* [Assignment]:
Once every line in the data that follows has been checked for the word "conductivity", give only the number of lines that hold it.

** Opening Data for review block **

According to r2SCAN+rVV10, NaBNH5 (Pbca) has a mean Bader charge on sodium atoms of 0.87 e, a mean Bader charge on boron atoms of 1.95 e, a mean Bader charge on nitrogen atoms of -1.48 e and a mean Bader charge on hydrogen atoms of -0.27 e. According to r2SCAN+rVV10, C9H7N7 (Pc) has a mean Bader charge on carbon atoms of 0.38 e, a mean Bader charge on hydrogen atoms of 0.19 e and a mean Bader charge on nitrogen atoms of -0.68 e.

Computed values

* trigonal AlGeO₃ in P3̄1m, #162: r2SCAN meta-GGA maximum directional lattice thermal conductivity at 300 K from the Boltzmann transport equation with r2SCAN 50.61 W m⁻¹ K⁻¹
* monoclinic Al₂Ca₃As₄ in C2/c, #15: r2SCAN meta-GGA maximum directional lattice thermal conductivity at 300 K from the Boltzmann transport equation with r2SCAN 2.30 W m⁻¹ K⁻¹
* Hg2WO4 in C2/c: HSE06 hybrid DFT formation enthalpy -1.36 eV/atom; vs expt.: Hg2WO4 (phase not stated): formation enthalpy -958 kJ/mol (298 K)
* stannite ZnCu₂GeTe₄: r2SCAN+rVV10 formation enthalpy -0.20 eV/atom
[HSE06 hybrid DFT] 4H-SiC/SiO2 heterostructure formed on the polar faces, C atom (bonded to 1 C at 1.30 Å and 2 Si at 1.83 Å; bonded to the added C; 6.1 Å into the 4H-SiC from the interface at the C face (000-1) of 4H-SiC) at interstitial C (charge +1; spin moment 1 μB; 5.3 Å into the 4H-SiC from the interface at the C face (000-1) of 4H-SiC) in a stack (remark: one small model of the interface): IAO-derived net atomic charge q(C) in the ground state = -0.38 e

Simulation summary

With optB86b-vdW, we obtain for URh₂Si₂ [I4/mmm] a density of states within about 0.4 eV of the Fermi level of 1.399 states/eV per atom and a largest spin moment on one atom of 1.662 μB. In the lab, URh2Si2 (I4/mmm) shows an ordered moment of 1.95 μB (ThCr2Si2 type, for U).

Calculations on TiNbCu₄Al₂ [P4/mmm] ((001)-plane biaxial strain: +2%) with SCAN+rVV10 yield a density of states within about 0.4 eV of the Fermi level of 0.508 states/eV per atom, a spin polarisation near the Fermi level of 6.27 % and a largest spin moment on one atom of 0.661 μB.

Calculations on LaAgSb [P6₃/mmc] (constrained to the LaCuSb lattice) with GGA-PBEsol yield a density of states within about 0.4 eV of the Fermi level of 0.218 states/eV per atom.

With LDA, we obtain for HfZr2Pd4As4 [Pm] a density of states within about 0.4 eV of the Fermi level of 0.246 states/eV per atom.

Calculations on ordered SrNiSn₀.₅Si₁.₅ [Cm] (+0.75% [100] uniaxial strain) with vdW-DF-C09 yield a density of states within about 0.4 eV of the Fermi level of 0.459 states/eV per atom.

With AM05, we obtain for LuY₅Bi₆ [C2/m] a density of states within about 0.4 eV of the Fermi level of 0.174 states/eV per atom.

With GGA-PBEsol, we obtain for Zr₄CoNi₃Ge₄ [I4̄2m] a density of states within about 0.4 eV of the Fermi level of 0.688 states/eV per atom.

Calculations on Pd9Ni2Au [P4/mmm] (at 9 GPa) with LDA yield a density of states within about 0.4 eV of the Fermi level of 1.492 states/eV per atom, a spin polarisation near the Fermi level of -26.95 % and a largest spin moment on one atom of 0.766 μB.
DFT results

Crystal & Symmetry & Case & Theory & Remark & Result \\
\hline
CoRhSnZn & F$\bar{4}$3m, no. 216 & (110) face, slab thickness = 6.4 Å & DFT-HSE06 & doubtful & spin polarization near the Fermi level 22.08 % \\
CCeCr$_2$Si$_2$ & P4/mmm, no. 123 & neutral carbon interstitial, 24-atom supercell & rMS-RPBEl & - & spin polarization near the Fermi level 7.94 %; total spin magnetic moment of the cell 5.948 Bohr magnetons; largest local magnetic moment (spin contribution) 1.041 Bohr magnetons \\
FeCoAs4 & P2/m & Pb substituting for As (next to 1 As, 2 Co and 1 Fe), 1 in 16 & OFR2 & - & spin polarization near the Fermi level 12.33 %; total spin magnetic moment of the cell 1.003 Bohr magnetons; largest local magnetic moment (spin contribution) 0.310 Bohr magnetons \\
FeGa$_3$Mg$_2$ & P6$_3$/mmc, no. 194 & (10$\bar{1}$0) face, slab thickness = 4.5 Å & DFT-r2SCAN & doubtful & spin polarization near the Fermi level 7.46 % \\
MoS$_8$Sn$_2$V & P3m1, no. 156 & - & r²SCAN+D3(BJ) & doubtful: the average over energy may be far from the value at the Fermi level itself, and can even change the other way & spin polarization near the Fermi level 28.32 % \\
Co$_3$NiTi$_2$ & R$\bar{3}$m, no. 166 & molybdenum replacing titanium, on 1 of 8 sublattice sites & DFT-HSE06 & - & spin polarization near the Fermi level -29.62 %; total spin magnetic moment of the cell 14.46 Bohr magnetons; largest local magnetic moment (spin contribution) 1.954 Bohr magnetons \\
Fe3SnC & Pm-3m & In substituting for Sn, 1 in 8 & DFT-HSE06 & - & spin polarization near the Fermi level -29.96 %; largest local magnetic moment (spin contribution) 2.039 Bohr magnetons \\
Cu$_7$Ni$_5$ & Pmm2, no. 25 & neutral nickel vacancy (site 4 of 5), 48-atom supercell & vdW-DF2 & doubtful: the result may owe much to the strain of another method's geometry & spin polarization near the Fermi level -9.91 %; total spin magnetic moment of the cell 2.277 Bohr magnetons; largest local magnetic moment (spin contribution) 0.247 Bohr magnetons \\
Co$_2$GaIr & F$\bar{4}$3m, no. 216 & (110) face, slab thickness = 4.1 Å & HSE12s & doubtful & spin polarization near the Fermi level 14.91 % \\
B$_{12}$Tb & Fm$\bar{3}$m, no. 225 & - & DFT-r2SCAN & doubtful: differences from other cells or methods may come from unequal k-meshes, smearings or other settings & spin polarization near the Fermi level -74.64 % \\
CoPtZn$_2$ & Fm$\bar{3}$m, no. 225 & (110) face, slab thickness = 6.2 Å & HSE03 & doubtful & spin polarization near the Fermi level -3.09 % \\
MnNiS$_4$ & C2/m, no. 12 & nanosheet, 2 monolayers & DFT-r2SCAN & doubtful & spin polarization near the Fermi level 5.03 % \\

** Closing Data for review block **

* [Exercise response]:
2